* [Description of the task]: Needed from the data below: all lines that contain the word "potential".

* [Task material]:
---
# Machine-learning estimates for possibly hypothetical materials

SrGa2Ge2O8 [P21/c], Si on Ga's site by ML-r²SCAN with HSE06 band edges (remark: further charges may be stable) → charge-state transition level (0/+) referenced to the VBM 4.87 eV
MnAl4CdAs4Se6 [Pcca], boron in an interstitial position, growth conditions giving the lowest defect formation energy by ML-r²SCAN+rVV10 with HSE06 band edges (remark: further charges may be stable) → energy of defect formation with the Fermi level at the gap centre 3.17 eV
CaZnCO4 [Imma], (110) surface, from the bulk band edges by ML-HSE06 → ionization potential (IP) 6.61 eV
Sr2GeP2 (001) [P21/c], from the bulk band edges by ML-HSE06 → ionization potential (IP) 3.68 eV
---
* [Result for this task]:
CaZnCO4 [Imma], (110) surface, from the bulk band edges by ML-HSE06 → ionization potential (IP) 6.61 eV
Sr2GeP2 (001) [P21/c], from the bulk band edges by ML-HSE06 → ionization potential (IP) 3.68 eV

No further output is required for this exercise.